Problem requirements:
Among the entries below, only the lines starting at the one with "per magnetic atom]" and ending at the one with "First-principles data", both included, are to be printed exactly.

Stored entries
►
Computed values

Q: What does PBEsol give for tetragonal Re5Ta4Ti (P4/mmm, #123) (lattice parameters set to TiTa4Mn5 values)?
A: The incompressibility is 498 GPa.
compound	symmetry	theory	elastic shear modulus [GPa]	elastic modulus (E) [GPa]
GdHfNO₂	Pnma, #62	r²SCAN	99	254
Crystal	Space group	Theory	Maximum local magnetic moment [μB]	μ_0M_s [T]	Energetic preference for ferromagnetism over the lowest-lying alternative ordering [meV per magnetic atom]
YFeN2	Pnma	DFT-r2SCAN	3.08	0.00	-352.1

First-principles data

crystal & case & theory & remark & E$_{ads}$ of the molecule (negative = bound) [eV] \\
\hline
methyl-terminated amorphous SiO$_2$ (model SiOCH, 2.8 Si-CH$_3$ nm⁻² and 1.4 OH nm⁻²) with MoF$_6$ chemisorbed via O-H* + MoF$_6$ → O-MoF$_5$* + HF & H2 adsorbed, lateral cell area: 1.45 nm² & r2SCAN+rVV10 & not checked against measurements; one patch of a glass that a learned potential made; the slab may have a lower form & -0.08 \\
bare W(110) & triisobutylaluminium adsorbed, 1.48 nm² cell & optB88-vdW//r2SCAN+rVV10 & not checked against measurements & -2.54 \\
clean ruthenium (0001) surface & bis(ethylcyclopentadienyl)ruthenium adsorbed on a full inhibitor layer of hexamethyldisilazane (bound by SiMe3(NHSiMe3) → Si2C6H18N* + ½ H2; 1.9 per nm²), lateral cell area: 1.57 nm² & rev-vdW-DF2//r2SCAN+rVV10 & not checked against measurements & -0.63 \\
amorphous Al$_2$O$_3$ film surface with an areal OH density of 7.2/nm² & MoO2Cl2 adsorbed on a full inhibitor layer of 1-octanethiol (bound by OctSH + OH* → C8H17S* + H2O; 4.5 per nm²), less one molecule per cell,, lateral cell area: 1.11 nm² & rev-vdW-DF2//r2SCAN+rVV10 & not checked against measurements; includes a rearrangement of the surface; one patch of a glass that a learned potential made; the slab has a lower form & -0.72 \\
amorphous Si$_3$N$_4$ with 4.3 NH$_2$ and 4.3 NH per 100 Å² of surface & (cyclopentadienyl)tris(dimethylamido)hafnium adsorbed on a full inhibitor layer of butyltrihydroxysilane (bound by Si(nBu)(OH)3 + NH2* → SiC4H11O3* + NH3; 3.4 per nm²), lateral cell area: 1.16 nm² & rev-vdW-DF2//r2SCAN+rVV10 & not checked against measurements; one patch of a glass that a learned potential made; the slab has a lower form & -0.62 \\
amorphous HfO$_2$ film surface with an areal OH density of 6.7/nm² & 2,2,6,6-tetramethyl-3,5-heptanedione (enol) adsorbed, lateral cell area: 2.39 nm² & rev-vdW-DF2//r2SCAN+rVV10 & not checked against measurements; one patch of a glass that a learned potential made & -1.34 \\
◄
Response:
Crystal	Space group	Theory	Maximum local magnetic moment [μB]	μ_0M_s [T]	Energetic preference for ferromagnetism over the lowest-lying alternative ordering [meV per magnetic atom]
YFeN2	Pnma	DFT-r2SCAN	3.08	0.00	-352.1

First-principles data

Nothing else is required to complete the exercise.